* [WHAT THE TASK REQUIRES]: Identify and pull out each line of the entries in which "Pbcn" occurs.

(DATA FOR PROCESSING begins)

First-principles data

Crystal, Case, Method, Remark, "Highest occupied energy level vs. that of the polar Pca2_1 polymorph, aligned on the anions [eV]", Conduction-band offset relative to the polar Pca21 phase (anion-aligned) [eV]
Te-doped monoclinic ZrO2 (P21/c) with 6.25% of cation sites substituted, "no applied stress, one SQS realization with cell contents Zr30Te2O64", HSE06 on r²SCAN+rVV10 geometries, not checked against measurements, -0.10, -0.25
"antipolar orthorhombic Hf0.5Zr0.5O2 (space group Pbca) with substitutional calcium at 3.12% of cation sites, charge-compensating vacancies at 1.56% of O sites and uncompensated vacancies at another 1.56% of O sites", "no applied stress, one SQS realization with cell contents Zr16Hf15CaO62", HSE06 on r²SCAN+rVV10 geometries, not checked against measurements, 0.10, 0.07
tetragonal (P42/nmc) Hf0.75Zr0.25O2 with uncompensated vacancies on 1.56% of the O sites, "stress-free, one quasi-random Hf24Zr8O63 cell", HSE06 on r²SCAN+rVV10 geometries, not checked against measurements, 0.18, 0.05
N-doped tetragonal (P42/nmc) ZrO2 with N on 3.12% of anion sites and charge-compensating O vacancies on 1.56% of O sites, Zr32O61N2 cell at its equilibrium lattice parameters, HSE06 on r²SCAN+rVV10 geometries, not checked against measurements, 0.22, 0.54
non-polar orthorhombic (Pbcn) HfO2 with Sc on 12.5% of the cation sites and Ta on 12.5% of the cation sites, "stress-free, one quasi-random Hf24Sc4Ta4O64 cell", HSE06 on r²SCAN+rVV10 geometries, not checked against measurements, -0.35, 0.19
"vacancy-compensated antipolar Pbca-ZrO2 (3.12 cation% La, 3.12 cation% Ga, 1.56% of O sites vacant)", "no applied stress, one SQS realization with cell contents Zr30LaGaO63", HSE06 on r²SCAN+rVV10 geometries, not checked against measurements, -0.07, 0.13
N-doped tetragonal (P42/nmc) Hf0.5Zr0.5O2 with N on 3.12% of anion sites and charge-compensating O vacancies on 1.56% of O sites, "no applied stress, one SQS realization with cell contents Hf16Zr16O61N2", HSE06 on r²SCAN+rVV10 geometries, not checked against measurements, 0.13, 0.67
"Sn:Hf0.5Zr0.5O2 in the non-polar Pbcn phase, 6.25% Sn on cation sites", "no applied stress, one SQS realization with cell contents Hf15Zr15Sn2O64", HSE06 on r²SCAN+rVV10 geometries, not checked against measurements, -0.40, 0.11
antipolar orthorhombic (Pbca) ZrO2 co-doped with 3.12 cat.% Ca and 3.12 cat.% Mo, "no applied stress, one SQS realization with cell contents Zr30CaMoO64", HSE06 on r²SCAN+rVV10 geometries, not checked against measurements, -0.13, -0.05
antipolar orthorhombic (Pbca) Hf0.5Zr0.5O2 with In on 12.5% of the cation sites and Ta on 12.5% of the cation sites, "stress-free, one quasi-random Hf12Zr12In4Ta4O64 cell", HSE06 on r²SCAN+rVV10 geometries, not checked against measurements, -0.02, -0.07
tetragonal (P42/nmc) ZrO2 with Lu on 6.25% of the cation sites and compensating vacancies on 1.56% of the O sites, "stress-free, one quasi-random Zr30Lu2O63 cell", HSE06 on r²SCAN+rVV10 geometries, not checked against measurements, -0.09, 0.65
"(In, Ta)-codoped t-ZrO2 (P42/nmc) with dopants on 12.5% and 12.5% of cation sites, respectively", "no applied stress, one SQS realization with cell contents Zr24In4Ta4O64", HSE06 on r²SCAN+rVV10 geometries, not checked against measurements, -0.11, 0.11
antipolar orthorhombic (Pbca) Hf0.5Zr0.5O2 with Y on 3.12% of the cation sites and Ta on 3.12% of the cation sites, "stress-free, one quasi-random Hf15Zr15YTaO64 cell", HSE06 on r²SCAN+rVV10 geometries, not checked against measurements, -0.13, -0.10
antipolar orthorhombic Hf0.5Zr0.5O2 (space group Pbca) with substitutional vanadium at 12.5% of cation sites and charge-compensating vacancies at 3.12% of cation sites, "no applied stress, one SQS realization with cell contents Zr14Hf13V4O64", HSE06 on r²SCAN+rVV10 geometries, not checked against measurements, -0.08, -0.22
monoclinic (P21/c) Hf0.5Zr0.5O2 with Sc on 6.25% of the cation sites and compensating vacancies on 1.56% of the O sites, "stress-free, one quasi-random Hf15Zr15Sc2O63 cell", HSE06 on r²SCAN+rVV10 geometries, not checked against measurements, 0.02, 0.04
m-phase HfO2 (P21/c) containing aluminum at 6.25% and tantalum at 6.25% of all cations, "no applied stress, one SQS realization with cell contents Hf28Al2Ta2O64", HSE06 on r²SCAN+rVV10 geometries, not checked against measurements, 0.05, -0.17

(DATA FOR PROCESSING ends)

* [RESULT OF THIS TASK]:
non-polar orthorhombic (Pbcn) HfO2 with Sc on 12.5% of the cation sites and Ta on 12.5% of the cation sites, "stress-free, one quasi-random Hf24Sc4Ta4O64 cell", HSE06 on r²SCAN+rVV10 geometries, not checked against measurements, -0.35, 0.19
"Sn:Hf0.5Zr0.5O2 in the non-polar Pbcn phase, 6.25% Sn on cation sites", "no applied stress, one SQS realization with cell contents Hf15Zr15Sn2O64", HSE06 on r²SCAN+rVV10 geometries, not checked against measurements, -0.40, 0.11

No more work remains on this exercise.